**REQUIRED WORK:** Reproduce exactly the lines below from the one containing "zinc-blende gallium phosphide" through the one containing "minus complex) -1.19", including both, and nothing else.

[Dataset entries]

──────

First-principles data

According to r2SCAN+SOC, the (10$\bar{1}$0) Ti$_2$InN MAX phase surface (7.9 Å film) has a WF of 3.72 eV.
According to AM05, the (11$\bar{2}$0) rhombohedral PdNiCu$_2$ surface (R$\bar{3}$m, no. 166) (3.9 Å film) has a WF of 4.31 eV.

Computed values

Ba2LaRhO6 (Fm-3m), (110) surface, 12.0 Å film | r2SCAN+D3(BJ) | DOS within ~0.2 eV of E_F: 0.291 states/eV per atom | degree of spin polarisation around E_F: -99.94 % | maximum local spin moment: 1.080 μB
Zn2CdSe2Te (#156), (11-20) surface plane, 8.4 Å thick film | r2SCAN+rVV10 | calculated direct gap E_g,dir: 2.051 eV
NbRuAu intermetallic (#63), (100) surface plane, 4.6 Å thick film | DFT (PBEsol) | DOS within ~0.2 eV of E_F: 1.002 states/eV per atom
CdPb3S2Se2 (#166), (11-20) surface plane, 6.2 Å thick film | DFT (PBEsol) | electron affinity (EA): 4.44 eV
La4Y2O9 (P1), N substituting for O (site 8 of 9), 1 in 18 | HISS | calculated E_LUMO − E_HOMO: 3.024 eV | total spin moment per cell: 1 μB | maximum local spin moment: 0.773 μB
Sc2TiO5 (Cmcm), (010) surface, 10.2 Å film | HSE06 hybrid DFT | electron affinity (EA): 2.93 eV
B2 ruthenium aluminide, Co substitutional on Ru, 1/16 substitution | optB86b-vdW (remark: doubtful: it includes the strain energy of another functional's geometry) | substitution energy: 0.06 eV
HfCoIn5 (P4/mmm), neutral In vacancy (12-fold site), 28-atom cell | r2SCAN meta-GGA | average displacement of first-nearest-neighbor atoms away from the defect site: -0.068 Å | largest host-atom relaxation distance: 0.162 Å
Ag2CrO2 (silver chromium oxide), (10-10) surface slab, ca. 10 Å thick, outermost silver exchanged for gold | r2SCAN meta-GGA | net spin moment: 0.54 μB/atom
Mg2TiO4 (P-1) | AM05 (remark: doubtful) | electron effective mass m*: 2.21 mₑ
LaSc3Zn4 intermetallic (#123), Hf substitutional on Sc (site 2 of 3), 1/12 substitution | r2SCAN meta-GGA | substitution energy: 0.85 eV
Ca2RuIr3Si4 (calcium ruthenium iridium silicide) (#115), La substitutional on Ca, 1/8 substitution | PET-MAD-S 1.6 (machine-learned potential) | substitution energy: -0.72 eV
crystal  space group  case  theory  remark  result
monoclinic hafnium oxide  -  defect pair of a N interstitial defect and a F dopant on an O site  PBE0  F_O–N_i(-2) can rearrange into a lower defect; F_O–N_i can rearrange into a lower defect; N_i(-3) can rearrange into a lower defect; the host may rearrange around N_i(-3); N_i can rearrange into a lower defect  pair binding energy for (F$_{\mathrm{O}}$-N$_{\mathrm{i}}$)[-2] from F$_{\mathrm{O}}$[+1] + N$_{\mathrm{i}}$[-3] (isolated defects minus complex) 1.49 eV
β-Si3N4  P63/m  Al on Si's site next to O on N's site  PBE0  -  pair binding energy for (Al$_{\mathrm{Si}}$-O$_{\mathrm{N}}$)[0] from Al$_{\mathrm{Si}}$[-1] + O$_{\mathrm{N}}$[+1] (isolated defects minus complex) 1.34 eV
A-type lanthanum oxide  -  defect pair of a Si dopant on a La site and a Hf dopant on a La site  DFT (r2SCAN)  -  pair binding energy for (Hf$_{\mathrm{La}}$-Si$_{\mathrm{La}}$)[+2] from Hf$_{\mathrm{La}}$[+1] + Si$_{\mathrm{La}}$[+1] (isolated defects minus complex) 0.41 eV
monoclinic zirconia  -  defect pair of an Y dopant on a Zr site and a Ta dopant on a Zr site  hybrid DFT (HSE06)  -  pair binding energy for Fermi energy at mid-gap (isolated defects minus complex) 0.26 eV; pair binding energy for Fermi energy at the conduction band edge (isolated defects minus complex) 0.08 eV; pair binding energy for neutral pair from neutral constituents (isolated defects minus complex) 4.34 eV
ordered Hf$_{0.5}$Zr$_{0.5}$O$_{2}$  #7  defect pair of an Y dopant on a Zr site and a Sr dopant on a Hf site, ordered alloy phase  DFT (r2SCAN)  the host may rearrange around Sr_Hf–Y_Zr(0); the host may rearrange around Sr_Hf(+1)  pair binding energy for (Sr$_{\mathrm{Hf}}$-Y$_{\mathrm{Zr}}$)[0] from Sr$_{\mathrm{Hf}}$[+1] + Y$_{\mathrm{Zr}}$[-1] (isolated defects minus complex) 0.22 eV
wurtzite zinc oxide  -  defect pair of a vacancy on the O sublattice and a Na dopant on a Zn site  PBE0  a level of Na_Zn may be missing  pair binding energy for (Na$_{\mathrm{Zn}}$-V$_{\mathrm{O}}$)[+1] from Na$_{\mathrm{Zn}}$[-1] + V$_{\mathrm{O}}$[+2] (isolated defects minus complex) 1.32 eV; pair binding energy for (Na$_{\mathrm{Zn}}$-V$_{\mathrm{O}}$)[-1] from Na$_{\mathrm{Zn}}$[-1] + V$_{\mathrm{O}}$[0] (isolated defects minus complex) 0.24 eV
α-quartz silica  -  defect pair of the O self-interstitial and a H interstitial defect  hybrid DFT (HSE06)  -  pair binding energy for (H$_{\mathrm{i}}$-O$_{\mathrm{i}}$)[+1] from H$_{\mathrm{i}}$[+1] + O$_{\mathrm{i}}$[0] (isolated defects minus complex) 0.42 eV; pair binding energy for (H$_{\mathrm{i}}$-O$_{\mathrm{i}}$)[0] from H$_{\mathrm{i}}$[+1] + O$_{\mathrm{i}}$[-1] (isolated defects minus complex) 2.26 eV; pair binding energy for (H$_{\mathrm{i}}$-O$_{\mathrm{i}}$)[-1] from H$_{\mathrm{i}}$[+1] + O$_{\mathrm{i}}$[-2] (isolated defects minus complex) 4.05 eV
hexagonal gallium nitride  -  defect pair of a F interstitial defect and a Ca dopant on a Ga site  hybrid DFT (HSE06)  Ca_Ga–F_i(0) can rearrange into a lower defect; Ca_Ga–F_i can rearrange into a lower defect; F_i can rearrange into a lower defect  pair binding energy for (Ca$_{\mathrm{Ga}}$-F$_{\mathrm{i}}$)[0] from Ca$_{\mathrm{Ga}}$[-1] + F$_{\mathrm{i}}$[+1] (isolated defects minus complex) 0.96 eV
zinc-blende gallium phosphide  -  defect pair of a Te dopant on a P site and a Te dopant on a P site  hybrid DFT (HSE06)  the host may rearrange around Te_P–Te_P(0)  pair binding energy for (Te$_{\mathrm{P}}$-Te$_{\mathrm{P}}$)[0] from Te$_{\mathrm{P}}$[+1] + Te$_{\mathrm{P}}$[+1] + 2 e⁻ (isolated defects minus complex) 0.26 eV
h-boron nitride  -  defect pair of N on the B site and N on the B site  PBE0  -  pair binding energy for (N$_{\mathrm{B}}$-N$_{\mathrm{B}}$)[+2] from N$_{\mathrm{B}}$[+1] + N$_{\mathrm{B}}$[+1] (isolated defects minus complex) -1.19 eV; pair binding energy for (N$_{\mathrm{B}}$-N$_{\mathrm{B}}$)[+1] from N$_{\mathrm{B}}$[0] + N$_{\mathrm{B}}$[+1] (isolated defects minus complex) -0.11 eV; pair binding energy for (N$_{\mathrm{B}}$-N$_{\mathrm{B}}$)[0] from N$_{\mathrm{B}}$[0] + N$_{\mathrm{B}}$[0] (isolated defects minus complex) 0.08 eV
zinc-blende GaAs  F-43m  Si on Ga's site next to interstitial H  DFT (r2SCAN)  -  pair binding energy for (Si$_{\mathrm{Ga}}$-H$_{\mathrm{i}}$)[+2] from Si$_{\mathrm{Ga}}$[+1] + H$_{\mathrm{i}}$[+1] (isolated defects minus complex) -0.28 eV; pair binding energy for (Si$_{\mathrm{Ga}}$-H$_{\mathrm{i}}$)[0] from Si$_{\mathrm{Ga}}$[+1] + H$_{\mathrm{i}}$[-1] (isolated defects minus complex) 1.06 eV
c-indium oxide  -  defect pair of a F interstitial defect and a Zr dopant on an In site  hybrid DFT (HSE06)  F_i can rearrange into a lower defect  pair binding energy for Fermi energy at mid-gap (isolated defects minus complex) 0.78 eV; pair binding energy for Fermi energy at the conduction band edge (isolated defects minus complex) 0.78 eV; pair binding energy for neutral pair from neutral constituents (isolated defects minus complex) 2.39 eV
diamond cubic silicon  -  defect pair of substitutional In and substitutional Al  DFT (r2SCAN)  -  pair binding energy for (Al$_{\mathrm{Si}}$-In$_{\mathrm{Si}}$)[-2] from Al$_{\mathrm{Si}}$[-1] + In$_{\mathrm{Si}}$[-1] (isolated defects minus complex) -0.70 eV
sapphire (alumina)  -  defect pair of an Y dopant on an Al site and a C dopant on an Al site  hybrid DFT (HSE06)  the host may rearrange around C_Al–Y_Al(+3)  pair binding energy for Fermi energy at the valence band edge (isolated defects minus complex) 0.22 eV
zinc-blende InP  F-43m  Se on P's site next to a vacancy of P  DFT (r2SCAN)  -  pair binding energy for (Se$_{\mathrm{P}}$-V$_{\mathrm{P}}$)[+2] from Se$_{\mathrm{P}}$[+1] + V$_{\mathrm{P}}$[+1] (isolated defects minus complex) -0.07 eV
β-gallium oxide  -  defect pair of a C dopant on an O site and a Be dopant on a Ga site  PBE0  the host may rearrange around C_O(+2)  pair binding energy for (Be$_{\mathrm{Ga}}$-C$_{\mathrm{O}}$)[+1] from Be$_{\mathrm{Ga}}$[-1] + C$_{\mathrm{O}}$[+2] (isolated defects minus complex) 1.08 eV
cubic boron arsenide  #216  defect pair of a Si dopant on an As site and a Si dopant on an As site  hybrid DFT (HSE06)  -  pair binding energy for (Si$_{\mathrm{As}}$-Si$_{\mathrm{As}}$)[-1] from Si$_{\mathrm{As}}$[-1] + Si$_{\mathrm{As}}$[-1] + h⁺ (isolated defects minus complex) -0.08 eV; pair binding energy for (Si$_{\mathrm{As}}$-Si$_{\mathrm{As}}$)[-2] from Si$_{\mathrm{As}}$[-1] + Si$_{\mathrm{As}}$[-1] (isolated defects minus complex) -0.45 eV
hexagonal germanium dioxide  -  defect pair of a N dopant on an O site and a Hf dopant on a Ge site  hybrid DFT (HSE06)  the host may rearrange around Hf_Ge–N_O(+2); the host may rearrange around N_O(+2)  pair binding energy for (Hf$_{\mathrm{Ge}}$-N$_{\mathrm{O}}$)[+2] from Hf$_{\mathrm{Ge}}$[0] + N$_{\mathrm{O}}$[+2] (isolated defects minus complex) 0.76 eV
4H-silicon carbide  -  defect pair of a P dopant on a Si site and a N dopant on a C site  DFT (r2SCAN)  -  pair binding energy for (N$_{\mathrm{C}}$-P$_{\mathrm{Si}}$)[+2] from N$_{\mathrm{C}}$[+1] + P$_{\mathrm{Si}}$[+1] (isolated defects minus complex) -1.10 eV
wurtzite beryllium oxide  #186  oxygen divacancy  DFT (r2SCAN)  v_O–v_O(+4) may not be converged  pair binding energy for (V$_{\mathrm{O}}$-V$_{\mathrm{O}}$)[+4] from V$_{\mathrm{O}}$[+2] + V$_{\mathrm{O}}$[+2] (isolated defects minus complex) -2.25 eV
w-aluminum nitride  -  defect pair of a Zn dopant on an Al site and a Hf dopant on an Al site  hybrid DFT (HSE06)  -  pair binding energy for Fermi energy at the valence band edge (isolated defects minus complex) 0.03 eV; pair binding energy for Fermi energy at mid-gap (isolated defects minus complex) 0.65 eV; pair binding energy for Fermi energy at the conduction band edge (isolated defects minus complex) 0.06 eV; pair binding energy for neutral pair from neutral constituents (isolated defects minus complex) 4.69 eV
C-type yttrium oxide  -  defect pair of a N dopant on an O site and a N dopant on an O site  DFT (r2SCAN)  -  pair binding energy for (N$_{\mathrm{O}}$-N$_{\mathrm{O}}$)[+3] from N$_{\mathrm{O}}$[+1] + N$_{\mathrm{O}}$[+2] (isolated defects minus complex) 4.26 eV; pair binding energy for (N$_{\mathrm{O}}$-N$_{\mathrm{O}}$)[+2] from N$_{\mathrm{O}}$[0] + N$_{\mathrm{O}}$[+2] (isolated defects minus complex) 4.02 eV; pair binding energy for (N$_{\mathrm{O}}$-N$_{\mathrm{O}}$)[+1] from N$_{\mathrm{O}}$[0] + N$_{\mathrm{O}}$[+1] (isolated defects minus complex) 3.01 eV; pair binding energy for (N$_{\mathrm{O}}$-N$_{\mathrm{O}}$)[-2] from N$_{\mathrm{O}}$[-1] + N$_{\mathrm{O}}$[-1] (isolated defects minus complex) -0.29 eV
rhombohedral lanthanum aluminate  -  defect pair of a vacancy on the La sublattice and a Hf dopant on an Al site  PBE0  the host may rearrange around Hf_Al–v_La(0)  pair binding energy for (Hf$_{\mathrm{Al}}$-V$_{\mathrm{La}}$)[0] from Hf$_{\mathrm{Al}}$[+1] + V$_{\mathrm{La}}$[-1] (isolated defects minus complex) 0.69 eV
Cu2O  Pn-3m  Mg on Cu's site next to Zn on Cu's site  hybrid DFT (HSE06)  -  pair binding energy for (Mg$_{\mathrm{Cu}}$-Zn$_{\mathrm{Cu}}$)[+2] from Mg$_{\mathrm{Cu}}$[+1] + Zn$_{\mathrm{Cu}}$[+1] (isolated defects minus complex) -0.26 eV
zircon (ZrSiO$_{4}$)  -  defect pair of an Y dopant on a Zr site and a La dopant on a Zr site  PBE0  -  pair binding energy for (La$_{\mathrm{Zr}}$-Y$_{\mathrm{Zr}}$)[0] from La$_{\mathrm{Zr}}$[0] + Y$_{\mathrm{Zr}}$[0] (isolated defects minus complex) 0.21 eV; pair binding energy for (La$_{\mathrm{Zr}}$-Y$_{\mathrm{Zr}}$)[-1] from La$_{\mathrm{Zr}}$[0] + Y$_{\mathrm{Zr}}$[-1] (isolated defects minus complex) 0.03 eV; pair binding energy for (La$_{\mathrm{Zr}}$-Y$_{\mathrm{Zr}}$)[-2] from La$_{\mathrm{Zr}}$[-1] + Y$_{\mathrm{Zr}}$[-1] (isolated defects minus complex) -0.29 eV
IGZO  #10  defect pair of a vacancy on the In sublattice and Zn on the Ga site, ordered alloy phase  PBE0  the host may rearrange around Zn_Ga–v_In(-1); Zn_Ga–v_In can rearrange into a lower defect; the host may rearrange around v_In(0)  pair binding energy for (Zn$_{\mathrm{Ga}}$-V$_{\mathrm{In}}$)[-1] from Zn$_{\mathrm{Ga}}$[-1] + V$_{\mathrm{In}}$[0] (isolated defects minus complex) 0.31 eV
α-tin monoxide  #129  defect pair of a vacancy on the O sublattice and an In dopant on a Sn site  DFT (r2SCAN)  -  pair binding energy for (In$_{\mathrm{Sn}}$-V$_{\mathrm{O}}$)[+1] from In$_{\mathrm{Sn}}$[-1] + V$_{\mathrm{O}}$[+2] (isolated defects minus complex) 0.59 eV; pair binding energy for (In$_{\mathrm{Sn}}$-V$_{\mathrm{O}}$)[-1] from In$_{\mathrm{Sn}}$[-1] + V$_{\mathrm{O}}$[0] (isolated defects minus complex) 0.08 eV
zinc-blende gallium antimonide  -  defect pair of a H interstitial defect and Ga on the Sb site  DFT (r2SCAN)  -  pair binding energy for (Ga$_{\mathrm{Sb}}$-H$_{\mathrm{i}}$)[-1] from Ga$_{\mathrm{Sb}}$[-2] + H$_{\mathrm{i}}$[+1] (isolated defects minus complex) 1.37 eV
2H-tungsten disulfide  #194  tungsten–sulfur divacancy  hybrid DFT (HSE06)  -  pair binding energy for (V$_{\mathrm{S}}$-V$_{\mathrm{W}}$)[0] from V$_{\mathrm{S}}$[0] + V$_{\mathrm{W}}$[0] (isolated defects minus complex) 2.24 eV; pair binding energy for (V$_{\mathrm{S}}$-V$_{\mathrm{W}}$)[-2] from V$_{\mathrm{S}}$[0] + V$_{\mathrm{W}}$[-2] (isolated defects minus complex) 1.98 eV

──────

**EXERCISE ANSWER:**
zinc-blende gallium phosphide  -  defect pair of a Te dopant on a P site and a Te dopant on a P site  hybrid DFT (HSE06)  the host may rearrange around Te_P–Te_P(0)  pair binding energy for (Te$_{\mathrm{P}}$-Te$_{\mathrm{P}}$)[0] from Te$_{\mathrm{P}}$[+1] + Te$_{\mathrm{P}}$[+1] + 2 e⁻ (isolated defects minus complex) 0.26 eV
h-boron nitride  -  defect pair of N on the B site and N on the B site  PBE0  -  pair binding energy for (N$_{\mathrm{B}}$-N$_{\mathrm{B}}$)[+2] from N$_{\mathrm{B}}$[+1] + N$_{\mathrm{B}}$[+1] (isolated defects minus complex) -1.19 eV; pair binding energy for (N$_{\mathrm{B}}$-N$_{\mathrm{B}}$)[+1] from N$_{\mathrm{B}}$[0] + N$_{\mathrm{B}}$[+1] (isolated defects minus complex) -0.11 eV; pair binding energy for (N$_{\mathrm{B}}$-N$_{\mathrm{B}}$)[0] from N$_{\mathrm{B}}$[0] + N$_{\mathrm{B}}$[0] (isolated defects minus complex) 0.08 eV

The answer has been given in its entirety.